> [WORK INSTRUCTIONS] Within the entries below, find every line that has the string "Lattice", then copy it.

> [MATERIAL SHOWN]
Relaxed structures: ScTa on amorphous HfO2

The learned potential PET-MAD made the oxide and the electrode by melting and quenching. DFT then relaxed the atoms toward forces of 0.1 eV/Å.

A periodic stack of oxide and electrode (Hf42O84Sc28Ta28), relaxed in r2SCAN:
182
Lattice="10.5 0 0 0 10.5 0 0 0 25.2237" pbc="T T T"
O 6.683 0.682 0.009
O 3.875 3.61 0.05
Hf 2.396 7.56 0.123
Hf 2.539 2.027 0.22
Hf 6.146 2.871 0.645
O 3.952 6.259 0.55
O 8.201 3.446 0.773
O 10.055 5.487 0.808
Hf 4.999 10.214 0.851
Hf 5.803 6.545 1.087
O 9.023 8.351 1.25
O 1 8.634 1.236
O 6.417 8.716 1.156
O 3.576 8.828 1.215
O 4.541 1.693 1.437
O 1.801 6.183 1.553
O 2.027 0.657 1.657
O 1.687 3.323 1.702
Hf 10.178 10.204 1.729
Hf 3.215 4.756 1.913
O 7.674 5.979 2.01
Hf 10.093 3.762 2.103
O 5.363 4.581 2.133
Hf 10.485 6.953 2.272
O 10.061 1.698 2.362
O 6.68 2.344 2.674
O 8.356 10.31 2.74
Hf 7.552 8.385 2.915
O 4.854 10.183 2.869
O 5.687 7.218 2.994
Hf 2.708 9.431 3.065
Hf 1.496 1.836 3.446
O 0.04 5.319 3.46
Hf 4.941 1.591 3.559
O 3.355 3.011 3.607
Hf 6.861 4.616 3.557
O 0.724 10.222 3.613
O 8.646 3.638 3.71
O 3.315 5.586 3.747
O 1.34 7.84 3.683
O 9.281 7.832 3.812
Hf 8.273 1.521 3.971
O 3.089 0.589 4.333
O 6.74 8.948 4.625
O 3.521 8.385 4.697
O 5.614 3.523 4.872
O 6.516 1.098 4.962
O 6.885 5.984 5.001
Hf 5.329 7.464 4.951
Hf 10.472 3.921 5.136
Hf 2.231 6.739 5.103
Hf 10.317 9.006 5.207
O 9.015 0.158 5.363
O 1.063 2.083 5.436
Hf 3.751 4.237 5.354
O 1.736 4.827 5.892
O 4.124 6.164 6.086
O 9.279 5.227 6.223
O 0.777 7.442 6.325
Hf 7.006 9.972 6.433
Hf 2.805 0.733 6.469
O 1.075 10.051 6.501
O 3.584 2.638 6.588
O 8.769 8.545 6.618
Sc 5.697 2.239 6.716
O 4.987 0.19 6.838
Hf 7.933 6.692 6.799
O 6.113 7.894 6.8
Sc 10.097 1.353 6.862
Sc 8.346 3.817 7.561
Sc 2.013 8.462 7.831
Sc 0.31 5.74 7.853
Sc 4.981 6.62 8.082
Sc 2.433 3.175 8.398
Sc 9.344 8.832 8.638
Sc 4.576 10.162 8.834
Ta 1.491 0.412 9.044
Sc 7.473 1.201 9.362
Sc 6.048 4.168 9.664
Ta 8.454 6.134 9.653
Ta 9.812 2.886 9.798
Ta 0.961 7.638 10.305
Ta 3.786 7.861 10.323
Ta 3.112 5.306 10.36
Ta 7.144 8.838 10.388
Sc 4.262 2.178 10.9
Sc 9.719 0.011 11.003
Ta 0.377 5.022 10.997
Ta 1.598 2.236 11.068
Ta 2.266 9.966 11.378
Ta 6.169 6.691 11.574
Ta 8.122 4.566 11.895
Ta 9.205 7.481 11.947
Sc 4.961 9.635 12.201
Sc 7.09 1.543 12.662
Sc 2.491 7.037 12.728
Sc 10.104 2.446 12.941
Ta 2.169 4.245 13.072
Ta 7.551 9.129 13.35
Sc 5.271 4.437 13.439
Sc 0.46 9.829 13.507
Sc 3.093 1.671 13.804
Ta 10.367 5.489 13.951
Ta 7.568 6.349 14.167
Ta 3.068 9.39 14.508
Ta 8.24 3.673 14.634
Ta 4.933 7.313 14.619
Ta 5.523 10.364 15.028
Ta 9.5 8.341 15.087
Ta 8.506 0.694 15.325
Ta 1.585 7.481 15.49
Ta 0.571 3.243 15.563
Ta 6.268 2.452 15.75
Sc 3.098 4.967 15.873
Sc 1.095 0.106 16.329
Ta 7.062 8.128 16.295
Ta 6.347 5.225 16.587
Sc 9.643 5.935 16.758
Sc 3.729 1.968 16.884
Sc 4.123 8.473 17.148
Sc 8.591 2.968 17.492
Sc 6.457 0.26 17.636
O 8.168 4.946 17.817
Sc 9.391 8.937 18.026
O 1.932 0.712 18.226
Hf 0.973 2.589 18.307
O 7.121 8.665 18.519
O 9.825 7.049 18.73
O 4.641 9.746 18.902
O 5.949 5.366 19.005
Hf 7.613 6.574 18.997
O 3.872 2.334 19.108
O 9.683 2.246 19.178
O 1.493 4.224 19.309
Hf 5.647 3.453 19.359
O 6.755 0.805 19.569
Hf 3.196 0.416 19.75
O 9.229 9.91 19.888
Hf 0.493 5.917 20.081
Hf 6.206 9.432 20.312
O 7.345 3.117 20.425
O 8.983 5.482 20.414
Hf 8.497 1.261 20.491
O 2.533 5.901 20.856
Hf 2.616 3.67 20.975
O 7.516 7.832 20.951
O 2.587 9.36 21.024
O 4.632 3.841 21.235
O 2.335 1.611 21.284
O 0.495 7.506 21.34
O 4.973 8.078 21.327
O 4.691 0.35 21.616
Hf 9.504 8.775 21.573
O 0.524 4.354 21.655
Hf 8.388 4.257 21.777
O 7.417 0.014 21.888
Hf 3.043 7.467 21.947
O 9.024 2.313 22.295
O 10.393 10.397 22.3
O 6.789 5.274 22.433
Hf 2.83 0.041 22.707
Hf 6.389 7.313 22.676
O 2.759 3.94 23.006
O 4.531 6.391 23.095
Hf 5.967 0.685 23.165
Hf 4.811 4.378 23.301
O 8.602 8.28 23.279
O 9.302 4.973 23.507
Hf 0.866 4.704 23.569
O 2.81 8.732 23.609
Hf 10.173 1.31 23.656
O 5.984 2.657 23.661
O 1.737 6.45 23.763
O 6.027 9.158 23.782
O 1.597 0.851 24.053
O 4.078 0.647 24.308
O 0.61 2.975 24.627
O 7.12 7.005 24.735
Hf 7.858 9.136 24.901
O 6.19 4.78 25.023
O 9.391 0.152 25.061
Hf 8.254 5.291 25.159

A periodic stack of oxide and electrode (Hf42O84Sc28Ta28), relaxed in r2SCAN:
182
Lattice="10.5 0 0 0 10.5 0 0 0 25.5081" pbc="T T T"
O 2.951 4.541 0.123
Hf 0.878 4.075 0.241
O 0.781 9.13 0.278
O 7.327 9.245 0.331
Hf 1.206 0.6 0.368
O 9.354 0.675 0.44
Hf 7.719 3.893 0.515
Hf 4.655 5.758 0.589
O 3.009 7.426 0.615
O 9.347 7.649 0.82
O 7.016 5.669 0.947
O 5.442 1.241 1.035
Hf 3.834 2.832 1.128
Hf 0.923 7.329 1.197
O 9.681 3.509 1.467
Hf 7.451 7.569 1.489
O 5.398 7.386 1.7
O 2.619 10.258 1.727
Hf 4.168 8.992 1.762
O 1.853 3.203 1.96
O 7.382 2.651 2.067
O 4.517 4.616 2.228
Hf 9.239 1.673 2.272
O 0.575 0.866 2.36
O 0.531 5.702 2.644
Hf 6.122 1.372 3.044
O 0.524 8.227 2.995
O 7.987 0.339 3.132
O 4.32 2.308 3.133
O 5.293 9.965 3.088
O 7.983 7.961 3.372
Hf 1.54 9.934 3.505
O 3.235 8.422 3.638
Hf 1.001 3.921 3.761
O 8.188 5.542 4.036
O 9.586 2.614 4.149
Hf 4.611 4.114 4.159
Hf 9.997 6.813 4.167
O 2.667 4.917 4.319
O 6.467 3.268 4.641
O 10.33 10.172 4.658
O 5.098 6.023 4.79
Hf 8.011 9.698 4.824
O 2.791 0.222 4.867
O 6.277 0.644 5.064
Hf 3.029 6.818 5.062
Hf 4.578 9.712 5.104
O 1.451 2.513 5.233
O 10.372 5.005 5.232
Hf 6.997 6.726 5.159
Hf 8.375 3.906 5.379
O 6.371 8.624 5.411
O 1.062 7.323 5.488
O 8.925 7.897 5.655
Hf 10.337 1.395 5.787
O 4.062 3.17 5.959
O 3.855 8.232 6.244
O 8.734 0.125 6.498
Hf 5.763 2.124 6.476
O 7.596 5.418 6.557
Hf 2.726 1.597 6.711
O 4.478 0.424 6.825
Sc 10.4 8.993 6.9
O 9.474 2.839 6.959
O 1.061 0.294 7.069
Sc 0.788 6 7.24
Sc 3.76 4.529 7.654
Sc 8.079 1.368 8.049
Sc 3.415 7.57 8.147
Sc 7.412 4.527 8.419
Sc 0.177 3.157 8.687
Ta 4.329 0.237 8.925
Ta 1.681 0.031 9.208
Sc 7.897 7.485 9.319
Ta 5.616 2.657 9.532
Ta 2.898 2.679 9.637
Ta 0.573 7.778 9.642
Ta 2.134 5.366 10.133
Ta 4.918 5.522 10.086
Ta 9.466 10.158 10.084
Sc 6.6 10.336 10.645
Ta 8.209 2.429 10.717
Ta 9.824 5.34 10.722
Ta 3.248 8.404 10.831
Ta 0.453 1.899 11.248
Ta 7.216 5.135 11.439
Sc 3.383 0.797 11.74
Ta 9.089 7.975 11.765
Ta 0.934 9.696 11.977
Sc 6.009 7.712 12.292
Ta 1.191 6.716 12.367
Sc 5.822 2.741 12.489
Sc 8.678 0.195 12.842
Ta 9.102 3.565 13.002
Sc 1.751 3.716 13.084
Sc 4.07 5.46 13.053
Ta 3.001 8.427 13.544
Sc 8.946 6.24 13.896
Sc 5.423 10.325 14.231
Ta 0.123 1.711 14.256
Ta 0.35 8.428 14.383
Ta 6.57 4.844 14.604
Sc 2.697 0.554 14.784
Ta 4.697 2.915 15.062
Ta 5.043 7.393 15.107
Sc 7.801 8.858 15.239
Ta 1.645 5.86 15.326
Sc 7.717 1.773 15.472
Ta 9.763 4.075 15.677
Sc 2 3.002 16.41
Sc 0.19 0.053 16.581
Ta 4.18 5.362 16.585
Sc 2.465 8.386 16.57
Ta 6.948 6.441 16.789
Sc 9.99 7.101 16.913
Ta 4.803 1.088 17.065
Sc 6.702 3.696 17.445
Sc 5.393 8.666 17.749
Sc 7.832 10.396 18.101
Sc 9.92 2.494 18.342
Hf 1.597 5.277 18.441
O 3.626 5.397 18.599
O 4.11 2.055 18.734
O 1.501 3.115 18.669
O 0.473 0.638 18.761
O 0.049 6.732 18.846
Hf 5.433 5.926 19.396
Hf 0.465 9.139 19.388
Hf 2.381 1.355 19.514
O 6.377 3.692 19.518
O 8.847 9.049 19.496
O 4.822 7.92 19.639
O 7.88 1.054 19.771
Hf 5.784 1.586 19.937
O 9.485 3.723 19.884
Hf 8.905 7.019 20.215
O 2.163 9.672 20.502
O 1.845 5.035 20.683
O 7.149 5.917 20.678
Hf 4.295 9.385 20.873
O 0.182 7.857 21.007
O 6.082 10.29 21.026
O 3.905 1.057 21.055
Hf 7.767 3.935 21.08
Hf 8.122 10.086 21.288
Hf 0.402 3.749 21.426
O 10.122 10.345 21.412
O 1.629 2.111 21.506
O 4.662 5.812 21.485
O 7.765 8.115 21.629
O 6.531 2.441 21.738
O 9.414 5.477 21.741
O 9.24 2.755 22.265
Hf 2.893 5.394 22.323
Hf 0.89 9.165 22.402
O 5.05 8.409 22.544
Hf 6.413 6.747 22.562
O 3.775 3.491 22.921
O 6.88 4.693 22.89
O 2.349 7.278 22.885
Hf 3.067 1.514 22.956
O 2.78 9.929 23.142
O 1.048 4.586 23.166
Hf 5.714 3.182 23.437
O 8.055 10.478 23.523
O 5.032 1.199 23.607
O 10.184 8.02 23.588
Hf 9.625 6.011 23.691
O 0.202 0.102 23.908
Hf 9.29 1.756 23.941
O 7.848 6.878 23.996
Hf 3.718 8.214 24.033
O 4.869 6.485 24.189
O 9.166 4.233 24.645
O 7.352 2.242 24.667
O 0.539 2.357 24.821
Hf 9.283 9.229 24.939
Hf 6.237 0.312 24.953
O 2.897 1.619 25.177
O 0.525 5.992 25.293
O 4.703 9.462 25.317
O 5.457 3.825 25.442

A periodic stack of oxide and electrode (Hf42O84Sc28Ta28), relaxed in r2SCAN:
182
Lattice="10.5 0 0 0 10.5 0 0 0 25.1816" pbc="T T T"
Hf 2.944 3.961 0.013
Hf 3.364 8.824 0.074
Hf 8.352 9.183 0.234
Hf 5.625 6.337 0.466
O 2.034 10.445 0.454
O 9.977 8.008 0.583
O 1.338 2.456 1.046
O 4.556 10.322 0.954
O 7.01 0.009 1.129
O 4.083 2.43 1.173
O 7.138 5.087 1.183
O 1.634 5.181 1.196
O 6.899 7.939 1.163
O 1.898 7.752 1.313
O 6.685 2.359 1.471
O 9.507 4.267 1.567
O 4.192 5.037 1.627
O 4.385 7.663 1.628
O 9.269 10.087 1.982
Hf 2.927 0.723 2.166
Hf 8.094 1.251 2.542
Hf 0.107 8.562 2.541
Hf 5.859 9.241 2.459
Hf 0.658 3.543 2.599
Hf 5.502 3.616 2.58
Hf 2.869 6.438 2.618
O 1.377 10.137 2.938
Hf 8.159 5.322 3.096
O 9.052 7.195 3.102
O 9.937 1.978 3.322
O 6.039 5.426 3.283
O 4.072 9.928 3.381
O 2.106 2.015 3.529
O 7.623 3.308 3.562
O 6.878 0.311 3.738
O 2.106 4.664 3.728
O 1.254 7.169 3.74
O 6.414 8.193 4.097
O 4.588 2.993 4.168
O 9.971 4.641 4.173
O 3.871 7.037 4.305
O 9.965 9.297 4.433
Hf 0.626 0.515 4.656
O 7.695 6.056 5.05
Hf 8.441 8.025 4.98
Hf 2.79 3.171 5.093
Hf 5.666 6.301 5.066
Hf 9.076 2.972 5.249
Hf 0.785 5.917 5.269
Hf 3.866 8.938 5.271
O 2.333 10.293 5.545
O 0.814 2.419 5.588
O 9.138 0.992 5.676
Hf 6.938 0.76 5.854
O 5.12 10.28 6.001
O 9.866 7.067 6.108
O 1.976 4.637 6.315
O 7.314 2.852 6.357
O 5.113 4.919 6.427
O 7.8 9.406 6.374
O 5.41 7.61 6.606
O 3.398 2.467 6.968
Hf 5.413 3.068 7.319
Sc 3.213 0.412 7.389
Sc 9.33 0.093 7.62
Sc 0.726 3.003 7.587
Sc 6.072 9.219 7.748
Sc 10.105 6.824 8.133
Sc 2.537 5.262 8.18
Sc 5.569 6.114 8.174
Sc 8.334 3.48 8.388
Sc 2.663 8.027 8.892
Sc 6.617 1.099 9.608
Ta 1.264 10.285 9.717
Sc 2.937 2.565 9.802
Ta 5.914 3.927 10.012
Ta 0.268 4.489 10.123
Sc 8.739 9.181 10.129
Ta 10.196 1.659 10.404
Ta 8.208 5.934 10.365
Ta 3.95 10.373 10.37
Sc 5.686 8.028 10.748
Ta 0.233 7.102 11.057
Sc 3.614 5.497 11.217
Ta 8.142 3.065 11.443
Ta 2.148 0.954 12.2
Sc 2.506 8.438 12.182
Sc 4.822 2.426 12.266
Ta 6.608 5.284 12.425
Ta 10.234 9.808 12.386
Ta 1.616 3.606 12.486
Sc 7.327 0.317 12.832
Ta 9.534 5.132 12.801
Sc 8.032 7.868 12.854
Ta 5.049 7.294 13.487
Ta 4.343 10.201 13.663
Sc 10.152 1.814 13.757
Ta 0.197 7.42 14.002
Ta 2.432 5.688 14.072
Ta 4.999 4.304 14.453
Ta 2.776 2.228 14.713
Ta 7.767 3.288 14.657
Ta 1.334 10.046 14.916
Ta 7.996 5.985 14.987
Ta 9.166 9.693 15.032
Ta 5.732 1.503 15.061
Ta 0.268 4.309 15.07
Ta 3.188 8.139 15.08
Ta 6.348 9.102 15.345
Ta 5.552 6.398 16.077
Sc 0.894 6.555 16.628
Sc 0.543 1.739 16.777
Sc 3.977 0.058 16.867
Sc 2.904 4.232 16.873
Sc 7.8 0.866 17.025
Sc 5.976 3.695 17.155
Sc 8.521 7.796 17.262
Sc 8.987 4.375 17.429
Sc 3.591 7.328 17.743
Hf 0.887 9.395 17.988
O 10.442 7.473 18.224
O 2.905 9.158 18.511
O 9.315 2.879 18.841
O 4.495 0.667 18.861
O 1.018 0.989 18.853
O 3.218 3.616 18.909
O 7.328 7.925 18.919
O 7.717 0.659 19.174
O 6.612 3.69 19.179
O 8.742 5.538 19.2
Hf 6.434 6.181 19.322
O 9.77 9.616 19.358
Hf 2.819 1.736 19.514
O 4.574 7.077 19.62
Hf 9.704 1.11 19.82
Hf 6.056 1.705 19.857
Hf 3.251 5.261 20.013
Hf 4.359 9.238 19.973
Hf 0.06 6.554 20.1
Hf 7.979 9.177 20.396
Hf 8.379 3.908 20.467
O 1.432 5.132 20.808
O 1.344 7.919 20.82
O 5.995 10.147 20.863
O 2.907 10.481 20.883
O 4.407 2.087 20.988
O 1.873 2.506 21.243
O 9.226 7.674 21.171
O 7.027 5.287 21.293
O 9.673 2.526 21.44
O 4.427 4.842 21.518
O 6.731 7.84 21.53
O 8.758 0.163 21.572
O 7.039 2.591 21.586
O 9.615 5.116 21.707
O 4.045 8.376 21.777
Hf 2.166 8.997 22.198
Hf 0.736 3.808 22.344
Hf 3.241 1.414 22.532
Hf 8.143 6.614 22.541
Hf 5.712 4.104 22.794
Hf 5.779 9.04 22.887
O 1.349 0.254 22.979
Hf 8.368 1.546 22.995
O 3.899 10.16 23.534
O 6.657 0.294 23.649
O 4.691 2.41 23.639
O 7.716 8.277 23.727
O 2.078 2.581 23.799
O 1.596 5.035 23.813
O 9.867 2.921 23.944
O 6.936 5.479 23.861
O 1.943 7.927 23.929
O 7.217 2.867 24.203
O 9.494 5.921 24.216
O 4.96 7.835 24.323
O 4.529 4.921 24.368
O 9.339 0.384 24.48
Hf 0.728 1.182 24.662
Hf 8.476 4.338 24.98
Hf 0.816 6.572 24.977
Hf 5.694 1.375 25.167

> [SOLUTION TO THE EXERCISE]
Lattice="10.5 0 0 0 10.5 0 0 0 25.2237" pbc="T T T"
Lattice="10.5 0 0 0 10.5 0 0 0 25.5081" pbc="T T T"
Lattice="10.5 0 0 0 10.5 0 0 0 25.1816" pbc="T T T"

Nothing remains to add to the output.